### About this exercise
This exercise calls for copying every line below that holds the word "saddle".

===

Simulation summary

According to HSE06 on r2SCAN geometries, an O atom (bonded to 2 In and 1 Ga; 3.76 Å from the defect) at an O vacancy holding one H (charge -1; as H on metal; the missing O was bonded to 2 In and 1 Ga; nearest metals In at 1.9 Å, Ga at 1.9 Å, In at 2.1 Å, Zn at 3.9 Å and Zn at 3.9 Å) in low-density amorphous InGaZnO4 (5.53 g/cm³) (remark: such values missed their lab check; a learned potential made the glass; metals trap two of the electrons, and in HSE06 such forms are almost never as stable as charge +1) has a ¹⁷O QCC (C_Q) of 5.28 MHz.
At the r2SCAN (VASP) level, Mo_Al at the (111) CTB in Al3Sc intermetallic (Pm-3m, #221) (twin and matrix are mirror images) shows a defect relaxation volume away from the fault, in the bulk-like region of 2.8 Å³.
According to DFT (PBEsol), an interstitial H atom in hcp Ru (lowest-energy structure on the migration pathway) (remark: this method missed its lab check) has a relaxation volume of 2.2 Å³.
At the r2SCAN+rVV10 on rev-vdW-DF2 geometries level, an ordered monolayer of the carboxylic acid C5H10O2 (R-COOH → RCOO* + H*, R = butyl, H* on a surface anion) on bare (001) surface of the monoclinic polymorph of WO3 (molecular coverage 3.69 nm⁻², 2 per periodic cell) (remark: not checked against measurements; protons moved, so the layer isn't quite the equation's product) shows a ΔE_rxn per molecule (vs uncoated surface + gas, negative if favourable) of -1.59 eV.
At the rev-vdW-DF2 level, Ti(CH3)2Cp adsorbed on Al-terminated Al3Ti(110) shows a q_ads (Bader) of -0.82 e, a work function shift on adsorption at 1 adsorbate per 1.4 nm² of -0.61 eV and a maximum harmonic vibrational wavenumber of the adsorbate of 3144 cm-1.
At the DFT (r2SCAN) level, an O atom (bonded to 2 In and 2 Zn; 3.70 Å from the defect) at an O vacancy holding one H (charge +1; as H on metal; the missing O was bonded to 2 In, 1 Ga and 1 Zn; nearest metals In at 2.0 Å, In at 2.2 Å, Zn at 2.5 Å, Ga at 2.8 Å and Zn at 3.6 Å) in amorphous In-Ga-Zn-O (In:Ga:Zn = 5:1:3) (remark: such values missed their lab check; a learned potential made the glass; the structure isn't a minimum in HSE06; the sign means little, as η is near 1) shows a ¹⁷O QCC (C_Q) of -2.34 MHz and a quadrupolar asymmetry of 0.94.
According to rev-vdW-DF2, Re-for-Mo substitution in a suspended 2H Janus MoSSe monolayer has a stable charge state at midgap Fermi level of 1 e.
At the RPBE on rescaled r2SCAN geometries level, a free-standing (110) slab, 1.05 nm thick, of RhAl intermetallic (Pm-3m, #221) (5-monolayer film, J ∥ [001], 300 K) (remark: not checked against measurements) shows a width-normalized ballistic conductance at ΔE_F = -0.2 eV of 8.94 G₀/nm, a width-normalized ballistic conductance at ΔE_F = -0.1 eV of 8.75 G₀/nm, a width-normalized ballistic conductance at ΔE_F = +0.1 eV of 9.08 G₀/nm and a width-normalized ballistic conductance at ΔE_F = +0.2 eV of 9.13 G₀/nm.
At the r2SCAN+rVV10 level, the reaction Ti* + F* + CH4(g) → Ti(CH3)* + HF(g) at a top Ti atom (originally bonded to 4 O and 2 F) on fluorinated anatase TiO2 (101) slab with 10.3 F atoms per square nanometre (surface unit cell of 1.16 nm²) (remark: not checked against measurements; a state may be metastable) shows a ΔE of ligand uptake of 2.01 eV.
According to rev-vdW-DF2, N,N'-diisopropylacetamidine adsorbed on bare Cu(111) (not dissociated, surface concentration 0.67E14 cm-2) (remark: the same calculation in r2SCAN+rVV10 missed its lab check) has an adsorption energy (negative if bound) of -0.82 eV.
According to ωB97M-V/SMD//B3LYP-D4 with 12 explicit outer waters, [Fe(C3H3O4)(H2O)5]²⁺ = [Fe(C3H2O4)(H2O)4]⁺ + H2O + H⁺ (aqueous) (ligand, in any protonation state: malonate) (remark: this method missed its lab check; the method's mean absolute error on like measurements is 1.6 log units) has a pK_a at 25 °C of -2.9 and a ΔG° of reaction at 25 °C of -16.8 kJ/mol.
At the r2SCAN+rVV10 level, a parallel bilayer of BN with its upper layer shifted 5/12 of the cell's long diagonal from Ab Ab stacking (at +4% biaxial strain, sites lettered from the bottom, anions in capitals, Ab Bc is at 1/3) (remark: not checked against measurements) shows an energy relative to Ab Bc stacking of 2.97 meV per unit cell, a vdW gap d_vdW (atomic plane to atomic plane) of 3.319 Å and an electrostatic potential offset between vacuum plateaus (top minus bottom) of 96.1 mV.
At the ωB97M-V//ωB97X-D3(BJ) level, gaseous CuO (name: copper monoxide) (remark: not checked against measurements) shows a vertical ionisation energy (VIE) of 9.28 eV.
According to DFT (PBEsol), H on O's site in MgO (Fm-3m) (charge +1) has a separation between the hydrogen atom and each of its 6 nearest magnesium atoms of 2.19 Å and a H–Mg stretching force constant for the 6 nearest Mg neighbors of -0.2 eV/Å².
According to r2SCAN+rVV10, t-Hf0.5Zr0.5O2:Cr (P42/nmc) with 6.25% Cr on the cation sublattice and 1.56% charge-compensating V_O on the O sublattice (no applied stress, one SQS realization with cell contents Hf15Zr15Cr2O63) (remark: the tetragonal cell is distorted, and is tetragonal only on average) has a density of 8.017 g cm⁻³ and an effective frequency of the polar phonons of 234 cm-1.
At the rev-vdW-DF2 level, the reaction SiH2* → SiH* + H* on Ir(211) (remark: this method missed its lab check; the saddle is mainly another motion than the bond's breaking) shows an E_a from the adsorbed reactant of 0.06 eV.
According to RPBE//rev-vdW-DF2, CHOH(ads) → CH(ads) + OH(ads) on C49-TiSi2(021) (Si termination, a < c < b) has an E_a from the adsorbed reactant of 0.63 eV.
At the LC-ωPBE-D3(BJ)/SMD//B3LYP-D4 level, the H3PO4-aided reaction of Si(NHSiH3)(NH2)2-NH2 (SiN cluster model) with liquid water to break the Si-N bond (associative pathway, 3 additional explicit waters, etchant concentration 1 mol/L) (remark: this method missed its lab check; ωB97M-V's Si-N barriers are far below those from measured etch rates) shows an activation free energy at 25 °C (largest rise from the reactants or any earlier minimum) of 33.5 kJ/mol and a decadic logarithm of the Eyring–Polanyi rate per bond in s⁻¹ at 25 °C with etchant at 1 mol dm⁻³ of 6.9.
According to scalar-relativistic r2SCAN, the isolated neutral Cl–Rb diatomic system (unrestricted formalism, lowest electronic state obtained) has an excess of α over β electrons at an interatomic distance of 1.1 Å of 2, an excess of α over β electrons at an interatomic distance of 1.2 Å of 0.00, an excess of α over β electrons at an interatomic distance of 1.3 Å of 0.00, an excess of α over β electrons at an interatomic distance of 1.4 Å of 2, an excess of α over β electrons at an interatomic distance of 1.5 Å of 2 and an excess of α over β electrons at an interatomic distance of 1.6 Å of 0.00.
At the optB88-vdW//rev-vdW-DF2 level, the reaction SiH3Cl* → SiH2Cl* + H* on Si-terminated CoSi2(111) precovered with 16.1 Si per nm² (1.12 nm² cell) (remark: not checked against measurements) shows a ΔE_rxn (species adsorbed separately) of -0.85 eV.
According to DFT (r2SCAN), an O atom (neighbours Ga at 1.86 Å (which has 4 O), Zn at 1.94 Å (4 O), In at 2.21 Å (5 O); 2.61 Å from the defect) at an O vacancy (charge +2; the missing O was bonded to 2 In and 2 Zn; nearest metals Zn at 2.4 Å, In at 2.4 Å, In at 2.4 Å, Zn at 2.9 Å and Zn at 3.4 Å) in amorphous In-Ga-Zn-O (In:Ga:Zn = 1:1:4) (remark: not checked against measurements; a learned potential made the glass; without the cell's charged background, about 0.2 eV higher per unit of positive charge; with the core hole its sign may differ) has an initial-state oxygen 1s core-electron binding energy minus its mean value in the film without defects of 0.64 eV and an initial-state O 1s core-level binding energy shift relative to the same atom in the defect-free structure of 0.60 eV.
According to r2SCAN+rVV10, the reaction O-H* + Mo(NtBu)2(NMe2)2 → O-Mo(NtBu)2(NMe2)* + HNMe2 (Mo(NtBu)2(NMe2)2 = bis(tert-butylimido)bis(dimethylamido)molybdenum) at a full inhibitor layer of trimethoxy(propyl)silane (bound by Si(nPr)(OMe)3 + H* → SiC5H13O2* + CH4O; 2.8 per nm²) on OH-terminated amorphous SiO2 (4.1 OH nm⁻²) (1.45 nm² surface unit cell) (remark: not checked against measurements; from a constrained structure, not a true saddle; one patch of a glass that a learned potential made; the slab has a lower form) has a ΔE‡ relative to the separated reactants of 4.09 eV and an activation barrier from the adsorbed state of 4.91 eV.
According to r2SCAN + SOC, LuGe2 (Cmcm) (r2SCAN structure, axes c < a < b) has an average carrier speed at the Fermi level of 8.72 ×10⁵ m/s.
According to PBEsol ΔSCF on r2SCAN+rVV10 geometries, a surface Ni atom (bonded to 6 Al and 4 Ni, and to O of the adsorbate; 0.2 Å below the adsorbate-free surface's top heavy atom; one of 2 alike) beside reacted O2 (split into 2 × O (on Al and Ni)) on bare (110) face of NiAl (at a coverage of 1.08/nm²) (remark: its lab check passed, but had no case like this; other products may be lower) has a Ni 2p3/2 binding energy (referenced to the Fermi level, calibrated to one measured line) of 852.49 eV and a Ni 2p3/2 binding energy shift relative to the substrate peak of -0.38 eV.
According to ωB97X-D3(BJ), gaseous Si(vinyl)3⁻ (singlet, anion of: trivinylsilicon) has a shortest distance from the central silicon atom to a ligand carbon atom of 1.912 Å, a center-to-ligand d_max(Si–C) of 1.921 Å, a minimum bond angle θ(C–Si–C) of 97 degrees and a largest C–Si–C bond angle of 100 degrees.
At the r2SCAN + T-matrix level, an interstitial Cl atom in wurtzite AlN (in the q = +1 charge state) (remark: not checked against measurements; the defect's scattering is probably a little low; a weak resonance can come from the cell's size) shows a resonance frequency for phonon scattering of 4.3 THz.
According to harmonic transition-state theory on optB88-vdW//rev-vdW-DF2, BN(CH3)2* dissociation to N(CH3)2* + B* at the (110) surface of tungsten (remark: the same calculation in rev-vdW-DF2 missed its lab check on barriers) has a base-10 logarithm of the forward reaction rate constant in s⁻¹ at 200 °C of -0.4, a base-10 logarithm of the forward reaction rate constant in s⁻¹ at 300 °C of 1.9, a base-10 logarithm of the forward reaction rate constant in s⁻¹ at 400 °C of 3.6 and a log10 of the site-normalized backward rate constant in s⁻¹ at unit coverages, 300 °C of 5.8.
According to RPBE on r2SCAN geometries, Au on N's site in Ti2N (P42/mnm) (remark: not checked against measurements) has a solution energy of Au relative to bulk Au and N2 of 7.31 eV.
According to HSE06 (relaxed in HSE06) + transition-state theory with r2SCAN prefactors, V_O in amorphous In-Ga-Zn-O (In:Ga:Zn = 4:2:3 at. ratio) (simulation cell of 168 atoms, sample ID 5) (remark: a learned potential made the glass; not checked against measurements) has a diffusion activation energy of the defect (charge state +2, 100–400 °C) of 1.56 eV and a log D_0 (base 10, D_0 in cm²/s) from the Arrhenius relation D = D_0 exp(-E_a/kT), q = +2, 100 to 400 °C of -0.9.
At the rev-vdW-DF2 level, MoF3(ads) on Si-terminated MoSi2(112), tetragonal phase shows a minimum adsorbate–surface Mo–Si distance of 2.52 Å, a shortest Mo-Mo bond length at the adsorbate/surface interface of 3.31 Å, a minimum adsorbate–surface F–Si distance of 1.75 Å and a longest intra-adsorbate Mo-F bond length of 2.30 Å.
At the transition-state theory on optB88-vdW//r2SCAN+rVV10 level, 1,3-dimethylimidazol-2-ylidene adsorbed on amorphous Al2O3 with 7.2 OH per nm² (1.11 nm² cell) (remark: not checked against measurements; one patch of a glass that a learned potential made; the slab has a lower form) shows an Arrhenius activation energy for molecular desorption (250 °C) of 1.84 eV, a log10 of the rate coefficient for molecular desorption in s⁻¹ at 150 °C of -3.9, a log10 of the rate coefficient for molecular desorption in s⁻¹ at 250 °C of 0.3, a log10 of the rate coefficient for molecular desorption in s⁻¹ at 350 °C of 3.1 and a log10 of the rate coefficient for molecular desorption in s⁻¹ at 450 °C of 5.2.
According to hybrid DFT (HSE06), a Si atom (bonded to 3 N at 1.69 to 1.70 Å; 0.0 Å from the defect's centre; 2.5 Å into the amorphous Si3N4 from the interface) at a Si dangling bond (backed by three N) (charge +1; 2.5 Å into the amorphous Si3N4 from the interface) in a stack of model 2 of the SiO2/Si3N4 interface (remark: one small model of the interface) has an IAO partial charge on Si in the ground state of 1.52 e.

===

### Reply
At the rev-vdW-DF2 level, the reaction SiH2* → SiH* + H* on Ir(211) (remark: this method missed its lab check; the saddle is mainly another motion than the bond's breaking) shows an E_a from the adsorbed reactant of 0.06 eV.
According to r2SCAN+rVV10, the reaction O-H* + Mo(NtBu)2(NMe2)2 → O-Mo(NtBu)2(NMe2)* + HNMe2 (Mo(NtBu)2(NMe2)2 = bis(tert-butylimido)bis(dimethylamido)molybdenum) at a full inhibitor layer of trimethoxy(propyl)silane (bound by Si(nPr)(OMe)3 + H* → SiC5H13O2* + CH4O; 2.8 per nm²) on OH-terminated amorphous SiO2 (4.1 OH nm⁻²) (1.45 nm² surface unit cell) (remark: not checked against measurements; from a constrained structure, not a true saddle; one patch of a glass that a learned potential made; the slab has a lower form) has a ΔE‡ relative to the separated reactants of 4.09 eV and an activation barrier from the adsorbed state of 4.91 eV.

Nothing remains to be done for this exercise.